Exercise brief
Please output the data below exactly as given, starting at its first line and stopping after the line that contains "C 4.325 4.611 7.305".
[[ Data in this exercise open ]]
Relaxed structures from a DFT study of one Nb atom on free-standing graphene with a Stone-Wales defect

They can include metastable forms and reference structures, such as a clean host or a free molecule. Learned potentials proposed many of the starting structures, and made any amorphous part.

A slab (C72Nb, net moment 3 μB), relaxed in r2SCAN+rVV10:
73
Lattice="14.7285 0 0 -7.3642 12.7552 0 0 0 14" pbc="T T F"
C 0.35 0.608 6.018
C 7.008 12.14 6.021
C 11.752 0.272 6.538
C 11.761 1.708 6.497
C 12.999 2.433 6.537
C -5.643 10.315 6.537
C -4.404 11.041 6.495
C -4.395 12.476 6.536
C 1.741 0.564 6.594
C -0.384 1.79 6.595
C 10.504 2.433 6.602
C -3.147 10.315 6.601
C 7.741 10.958 6.598
C 5.618 12.185 6.598
C 9.24 0.329 6.706
C 4.232 0.383 6.722
C 9.256 1.744 6.674
C -1.786 3.858 6.722
C 10.476 3.859 6.673
C 11.694 4.58 6.706
C -4.337 8.168 6.705
C -3.119 8.889 6.672
C 9.143 8.891 6.722
C -1.899 11.003 6.672
C -1.883 12.419 6.705
C 3.126 12.364 6.723
C 6.739 0.353 6.757
C 6.774 1.766 6.835
C 8.014 2.459 6.792
C 9.236 4.576 6.792
C -3.066 6.014 6.757
C 9.216 5.997 6.834
C 10.423 6.734 6.757
C -1.859 6.75 6.834
C -1.879 8.172 6.791
C -0.657 10.288 6.791
C 0.584 10.981 6.834
C 0.618 12.395 6.757
C 8.008 3.874 6.878
C -0.651 8.873 6.877
C 4.31 1.794 6.969
C 5.546 2.476 6.991
C -0.603 4.631 6.969
C -0.631 6.043 6.991
C 7.988 6.705 6.991
C 7.961 8.117 6.968
C 1.811 10.271 6.99
C 3.047 10.954 6.968
C 1.905 1.903 7.057
C 0.694 2.602 7.057
C 5.549 3.889 7.148
C 6.779 4.584 7.069
C 6.765 5.997 7.147
C 0.592 6.751 7.148
C 0.579 8.164 7.068
C 1.809 8.859 7.147
C 6.663 10.146 7.058
C 5.453 10.845 7.058
C 3.125 2.536 7.185
C 0.631 3.975 7.186
C 6.725 8.772 7.184
C 4.232 10.212 7.185
C 3.096 3.937 7.332
C 4.325 4.611 7.305
C 1.859 4.651 7.332
C 1.829 6.052 7.304
C 5.528 6.696 7.303
C 3.033 8.137 7.303
C 5.498 8.097 7.33
C 4.261 8.811 7.33
C 4.298 6.016 7.354
C 3.059 6.732 7.354
Nb 0 0.001 7.982

A slab (C72Nb, net moment 1 μB), relaxed in r2SCAN+rVV10:
73
Lattice="14.7285 0 0 -7.3642 12.7552 0 0 0 14" pbc="T T F"
C 6.632 10.073 5.87
C 5.405 10.771 5.856
C 6.692 8.705 5.999
C 4.194 10.157 6.006
C 5.613 12.16 6.025
C 5.464 8.042 6.131
C 4.226 8.758 6.135
C 7.718 10.919 6.095
C 7.952 8.095 6.194
C 3.019 10.943 6.211
C 7.058 12.225 6.192
C 11.799 0.261 6.34
C 9.126 8.896 6.292
C -5.688 10.354 6.308
C 3.114 12.348 6.332
C 5.514 6.676 6.417
C 7.99 6.688 6.361
C 3.017 8.121 6.419
C 1.782 10.271 6.37
C 9.253 0.324 6.491
C 11.814 1.717 6.521
C 6.765 5.988 6.466
C 9.226 5.999 6.48
C 10.423 6.75 6.515
C -4.357 8.189 6.456
C -3.15 8.922 6.545
C 1.79 8.86 6.466
C 0.564 10.996 6.497
C -4.453 11.087 6.544
C 0.613 12.406 6.544
C 9.285 1.743 6.568
C 10.542 2.433 6.568
C 8.033 3.876 6.628
C 10.505 3.863 6.607
C 9.26 4.576 6.565
C -1.908 8.206 6.639
C -0.675 8.902 6.621
C -0.688 10.316 6.573
C -3.194 10.357 6.568
C -1.93 11.036 6.621
C 6.743 0.367 6.685
C 0.332 0.572 6.699
C 13.038 2.45 6.718
C 8.046 2.458 6.66
C 6.795 4.59 6.658
C 11.711 4.6 6.689
C -3.068 6.04 6.655
C 4.303 6.031 6.698
C 3.062 6.748 6.696
C -1.872 6.784 6.724
C 0.565 8.187 6.651
C -1.897 12.448 6.718
C 6.794 1.777 6.753
C -1.771 3.897 6.829
C -4.436 12.518 6.781
C 4.231 0.415 6.87
C -0.354 1.841 6.937
C 5.577 2.5 6.912
C 5.571 3.915 6.864
C -0.635 6.088 6.888
C 1.845 6.098 6.944
C 0.593 6.789 6.851
C 1.769 0.625 6.956
C 4.336 1.828 7.04
C -0.599 4.681 7.011
C 4.349 4.654 6.953
C 0.658 4.049 7.24
C 3.135 4.007 7.203
C 1.892 4.724 7.195
C 1.947 1.971 7.278
C 3.171 2.604 7.255
C 0.728 2.681 7.284
Nb 13.319 0.135 8.144

A slab (C72Nb, net moment 3 μB), relaxed in r2SCAN+rVV10:
73
Lattice="14.7285 0 0 -7.3642 12.7552 0 0 0 14" pbc="T T F"
Nb 13.27 0.947 5.864
C 6.036 11.699 5.953
C 0.686 0.256 6.083
C 7.476 11.772 6.177
C 1.856 0.557 6.84
C 5.573 10.647 6.751
C 7.9 10.676 6.964
C 11.624 0.502 7.062
C -4.357 12.46 7.129
C 6.73 9.975 7.229
C 4.299 10.203 7.195
C 3.093 10.993 7.232
C 3.097 12.443 7.223
C -5.559 10.222 7.328
C -4.355 11.013 7.255
C 4.25 0.391 7.399
C -0.63 1.921 7.425
C 1.854 1.886 7.354
C 9.216 0.382 7.463
C 11.618 1.859 7.462
C -3.117 10.319 7.484
C 1.855 10.308 7.469
C -1.871 11.018 7.483
C 0.612 11.016 7.492
C -1.874 12.434 7.47
C 0.611 12.431 7.492
C 6.732 0.38 7.554
C 4.274 1.801 7.596
C 9.194 1.8 7.639
C 0.608 2.563 7.57
C 12.872 2.582 7.621
C -0.631 10.316 7.561
C 6.732 1.789 7.704
C 3.055 2.53 7.668
C 10.399 2.542 7.683
C 4.281 8.845 7.657
C -3.1 8.907 7.709
C -0.632 8.906 7.703
C 1.835 8.895 7.672
C 5.5 2.491 7.777
C 7.962 2.492 7.793
C -1.865 3.982 7.844
C -1.865 8.208 7.799
C 0.6 8.201 7.782
C 3.049 8.171 7.803
C 6.724 8.732 7.793
C 9.185 8.852 7.75
C 3.045 3.925 7.924
C 10.411 3.936 7.905
C 0.598 3.952 7.869
C -0.632 4.668 7.927
C 11.637 4.664 7.937
C -1.861 6.793 7.933
C 0.597 6.789 7.923
C 5.481 8.099 7.889
C 7.975 8.113 7.947
C -4.313 8.178 7.857
C 5.499 3.897 7.978
C 7.961 3.899 7.983
C 1.823 4.648 7.955
C 4.269 4.611 8.027
C 9.187 4.619 8.029
C -3.086 6.075 7.992
C -0.632 6.087 7.957
C 1.819 6.066 7.982
C 3.047 6.76 7.984
C 10.414 6.767 8.015
C 6.728 4.598 8.069
C 4.261 6.022 8.067
C 6.729 6.013 8.137
C 9.197 6.032 8.09
C 5.488 6.71 8.083
C 7.967 6.717 8.113

A slab (C72Nb, net moment 3 μB), relaxed in r2SCAN+rVV10:
73
Lattice="14.7285 0 0 -7.3642 12.7552 0 0 0 14" pbc="T T F"
Nb 13.695 0.59 5.757
C 0.94 0.222 6.1
C 7.637 11.823 6.107
C 2.002 0.583 6.944
C 7.858 10.729 6.957
C -0.567 1.935 7.173
C 5.404 12.277 7.182
C -5.577 10.232 7.283
C -4.343 11.01 7.288
C -4.286 12.467 7.273
C 11.625 0.319 7.45
C 1.915 1.899 7.439
C 12.9 2.526 7.443
C 11.667 1.766 7.462
C 0.652 2.575 7.49
C 6.677 10.147 7.458
C 5.46 10.902 7.507
C 4.285 0.382 7.648
C -3.123 10.306 7.565
C 10.435 2.478 7.662
C -1.851 3.932 7.698
C -3.105 8.883 7.707
C 9.175 8.853 7.659
C -1.882 11.002 7.705
C -1.864 12.418 7.748
C 3.033 12.392 7.707
C 9.183 0.356 7.787
C 4.3 1.796 7.838
C 9.203 1.776 7.773
C 3.09 2.537 7.848
C 0.617 3.94 7.843
C 10.427 3.896 7.771
C -0.627 4.635 7.845
C 11.647 4.623 7.783
C -4.322 8.16 7.754
C -1.877 8.176 7.845
C -0.656 10.292 7.847
C 6.729 0.365 7.856
C 6.747 1.779 7.926
C 7.978 2.484 7.906
C 9.202 4.603 7.908
C -3.087 6.039 7.854
C 9.196 6.022 7.931
C 10.413 6.744 7.859
C -1.868 6.756 7.891
C 7.959 8.134 7.854
C 6.712 8.811 7.868
C -0.648 8.877 7.906
C 4.26 10.251 7.86
C 0.578 10.994 7.895
C 3.036 10.98 7.857
C 0.59 12.408 7.856
C 5.522 2.49 7.99
C 7.975 3.899 7.976
C -0.638 6.048 7.955
C 7.969 6.727 8
C 0.579 8.168 8.036
C 1.807 10.283 7.964
C 3.067 3.929 8.081
C 5.519 3.904 8.122
C 1.834 4.635 8.056
C 6.748 4.607 8.104
C 1.818 6.044 8.147
C 6.743 6.023 8.129
C 0.587 6.753 8.063
C 5.494 8.134 8.097
C 4.266 8.849 8.072
C 1.809 8.87 8.069
C 4.292 4.619 8.191
C 4.28 6.031 8.243
C 3.047 6.743 8.219
C 5.509 6.728 8.2
C 3.038 8.158 8.155

A slab (C72Nb, net moment 1 μB), relaxed in r2SCAN+rVV10:
73
Lattice="14.7285 0 0 -7.3642 12.7552 0 0 0 14" pbc="T T F"
Nb 13.337 0.136 5.865
C 1.954 1.97 6.731
C 3.178 2.603 6.74
C 0.736 2.68 6.727
C 0.665 4.047 6.759
C 3.143 4.006 6.78
C 1.9 4.723 6.789
C 4.343 1.827 6.954
C -0.591 4.68 6.989
C 4.358 4.654 7.021
C 1.852 6.098 7.032
C 4.239 0.415 7.132
C 1.777 0.625 7.059
C -0.345 1.841 7.079
C 5.585 2.499 7.076
C 5.58 3.915 7.115
C -0.627 6.087 7.104
C 0.601 6.79 7.131
C 6.802 1.777 7.238
C -1.763 3.897 7.178
C -4.427 12.519 7.228
C 6.751 0.367 7.309
C 0.341 0.574 7.322
C 8.054 2.458 7.332
C 13.046 2.451 7.294
C 6.804 4.59 7.322
C 11.72 4.601 7.315
C -3.06 6.04 7.346
C 4.312 6.032 7.27
C 3.071 6.749 7.272
C -1.863 6.784 7.272
C 0.573 8.187 7.329
C -1.888 12.448 7.28
C 9.293 1.744 7.429
C 10.55 2.433 7.434
C 8.041 3.876 7.36
C 10.513 3.863 7.394
C 9.268 4.576 7.429
C -1.9 8.206 7.355
C -0.667 8.903 7.367
C -0.68 10.316 7.417
C -3.186 10.357 7.433
C -1.922 11.036 7.376
C 0.622 12.406 7.448
C 9.261 0.324 7.504
C 11.822 1.718 7.486
C 6.773 5.988 7.511
C 9.234 5.999 7.513
C 10.431 6.75 7.483
C 3.026 8.121 7.55
C -4.349 8.189 7.543
C -3.141 8.922 7.454
C 1.799 8.86 7.508
C 0.572 10.996 7.49
C -4.445 11.087 7.463
C 5.522 6.677 7.553
C 7.998 6.688 7.625
C 1.791 10.271 7.611
C 11.808 0.26 7.662
C 9.135 8.895 7.706
C -5.68 10.354 7.698
C 3.122 12.348 7.662
C 5.472 8.041 7.842
C 7.96 8.094 7.794
C 4.234 8.758 7.836
C 3.027 10.942 7.774
C 7.065 12.225 7.821
C 7.726 10.918 7.911
C 6.699 8.704 7.984
C 4.201 10.156 7.975
C 5.62 12.158 7.979
C 6.638 10.071 8.123
C 5.412 10.769 8.135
[[ Data in this exercise closed ]]
Solution to this problem
Relaxed structures from a DFT study of one Nb atom on free-standing graphene with a Stone-Wales defect

They can include metastable forms and reference structures, such as a clean host or a free molecule. Learned potentials proposed many of the starting structures, and made any amorphous part.

A slab (C72Nb, net moment 3 μB), relaxed in r2SCAN+rVV10:
73
Lattice="14.7285 0 0 -7.3642 12.7552 0 0 0 14" pbc="T T F"
C 0.35 0.608 6.018
C 7.008 12.14 6.021
C 11.752 0.272 6.538
C 11.761 1.708 6.497
C 12.999 2.433 6.537
C -5.643 10.315 6.537
C -4.404 11.041 6.495
C -4.395 12.476 6.536
C 1.741 0.564 6.594
C -0.384 1.79 6.595
C 10.504 2.433 6.602
C -3.147 10.315 6.601
C 7.741 10.958 6.598
C 5.618 12.185 6.598
C 9.24 0.329 6.706
C 4.232 0.383 6.722
C 9.256 1.744 6.674
C -1.786 3.858 6.722
C 10.476 3.859 6.673
C 11.694 4.58 6.706
C -4.337 8.168 6.705
C -3.119 8.889 6.672
C 9.143 8.891 6.722
C -1.899 11.003 6.672
C -1.883 12.419 6.705
C 3.126 12.364 6.723
C 6.739 0.353 6.757
C 6.774 1.766 6.835
C 8.014 2.459 6.792
C 9.236 4.576 6.792
C -3.066 6.014 6.757
C 9.216 5.997 6.834
C 10.423 6.734 6.757
C -1.859 6.75 6.834
C -1.879 8.172 6.791
C -0.657 10.288 6.791
C 0.584 10.981 6.834
C 0.618 12.395 6.757
C 8.008 3.874 6.878
C -0.651 8.873 6.877
C 4.31 1.794 6.969
C 5.546 2.476 6.991
C -0.603 4.631 6.969
C -0.631 6.043 6.991
C 7.988 6.705 6.991
C 7.961 8.117 6.968
C 1.811 10.271 6.99
C 3.047 10.954 6.968
C 1.905 1.903 7.057
C 0.694 2.602 7.057
C 5.549 3.889 7.148
C 6.779 4.584 7.069
C 6.765 5.997 7.147
C 0.592 6.751 7.148
C 0.579 8.164 7.068
C 1.809 8.859 7.147
C 6.663 10.146 7.058
C 5.453 10.845 7.058
C 3.125 2.536 7.185
C 0.631 3.975 7.186
C 6.725 8.772 7.184
C 4.232 10.212 7.185
C 3.096 3.937 7.332
C 4.325 4.611 7.305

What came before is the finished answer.